**Problem:** Copy each line below in which the string "meta" occurs.

**Given material:**

L12 AuCu3 in Pm-3m, Be replacing Au, 1 in 8 / r²SCAN+SOC (remark: doubtful: it includes the strain energy of another functional's geometry) / substitutional energy: 0.6 eV
TiCoAl in I4mm / HISS / calculated energy gap: 0.0 eV
SnPtO4 in I41md, (110) surface, 9.3 Å film / r2SCAN meta-GGA / specific surface energy: 1.8 J m-2
SrNiCuSi in P-6m2, neutral O interstitial, 32-atom cell / r2SCAN meta-GGA / maximum host-atom displacement: 0.416 Å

**Finished task:**
SnPtO4 in I41md, (110) surface, 9.3 Å film / r2SCAN meta-GGA / specific surface energy: 1.8 J m-2
SrNiCuSi in P-6m2, neutral O interstitial, 32-atom cell / r2SCAN meta-GGA / maximum host-atom displacement: 0.416 Å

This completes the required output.